▶ **EXERCISE BRIEF**:
If a line of the data below holds the word "Fmmm", list it.

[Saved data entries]
*** Block opens ***

DFT results

Within GGA-PBEsol, TaNbPt8 (P4/m) is found to have a density of states within about 0.4 eV of the Fermi energy of 0.985 states/eV per atom, a Hill-averaged shear modulus G_H of 106.0 GPa, a Hill Young's modulus E_H of 282.8 GPa, a highest phonon frequency at q = 0 for the cell used in the calculation of 194.7 cm-1, a mixing energy relative to TaPt4 and NbPt4 in the I4/m structure of -0.367 meV/atom and a VRH Poisson's ratio of 0.333.

Within HSE, YMn2SnSi (Cmcm) is found to have a density of states within about 0.4 eV of the Fermi energy of 0.268 states/eV per atom, a spin polarisation in the vicinity of the Fermi level of -30.56 %, a highest phonon frequency at q = 0 for the cell used in the calculation of 363.8 cm-1 and a highest spin moment of any atom of 4.157 Bohr magnetons.

Ni5AuSn6 (R-3) (-1.5% biaxial strain in the (0001) plane) was studied in OFR2, where its density of states within about 0.4 eV of the Fermi energy equals 0.479 states/eV per atom.

TaNbC2 (P-6) was studied in WC, where its density of states within about 0.4 eV of the Fermi energy equals 0.530 states/eV per atom.

V2TiReS8 (Pmm2) was studied in LAK, where its density of states within about 0.4 eV of the Fermi energy equals 0.174 states/eV per atom, its spin polarisation in the vicinity of the Fermi level equals 52.75 % and its highest spin moment of any atom equals 0.946 Bohr magnetons.

PdCd2Au (Fmmm) was studied in WC, where its density of states within about 0.4 eV of the Fermi energy equals 0.350 states/eV per atom.

Ti2Ta2Cr (P-1) was studied in HSE12s, where its density of states within about 0.4 eV of the Fermi energy equals 0.865 states/eV per atom.

Within optB86b-vdW, ScInSe2 (Cm) is found to have a density of states within about 0.4 eV of the Fermi energy of 0.149 states/eV per atom.

Within TASK, Y3Au2Zn (P4/mmm) is found to have a density of states within about 0.4 eV of the Fermi energy of 0.506 states/eV per atom.

Within GGA-PBEsol, HfMoSn2S8 (C2/m) is found to have a density of states within about 0.4 eV of the Fermi energy of 0.450 states/eV per atom.

Ta4Pd5Pt (Cmmm) was studied in r²SCAN, where its density of states within about 0.4 eV of the Fermi energy equals 0.632 states/eV per atom, its highest phonon frequency at q = 0 for the cell used in the calculation equals 202.3 cm-1 and its mixing energy relative to Ta2Pd3 and Ta2Pt3 in the I4/mmm structure equals -29.09 meV/atom.

Mg3Cu3S4Te2 (P3m1) (at 4 GPa) was studied in GGA-PBEsol, where its density of states within about 0.4 eV of the Fermi energy equals 0.499 states/eV per atom.

Within r²SCAN+SOC, La6AsP3Se2 (C2) (+2.4% biaxial strain in the (100) plane, other dimensions held) is found to have a density of states within about 0.4 eV of the Fermi energy of 0.356 states/eV per atom, a strain-induced change in total energy of 16.41 meV/atom and an average in-plane normal stress (+ tensile, − compressive) of 3.682 GPa.

Within SCAN, Ag2ZnIn (Fmmm) is found to have a density of states within about 0.4 eV of the Fermi energy of 0.274 states/eV per atom.

Within HISS, NbW2B6 (R-3m) is found to have a density of states within about 0.4 eV of the Fermi energy of 0.259 states/eV per atom.

Within mBEEF, HfZrAu2Al2 (Amm2) (remark: doubtful: the cells may differ in a second way, such as a distortion that only some of them made, so their differences needn't come from the stated change) is found to have a density of states within about 0.4 eV of the Fermi energy of 0.311 states/eV per atom.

*** Block closes ***

▶ **WRITTEN ANSWER**:
PdCd2Au (Fmmm) was studied in WC, where its density of states within about 0.4 eV of the Fermi energy equals 0.350 states/eV per atom.
Within SCAN, Ag2ZnIn (Fmmm) is found to have a density of states within about 0.4 eV of the Fermi energy of 0.274 states/eV per atom.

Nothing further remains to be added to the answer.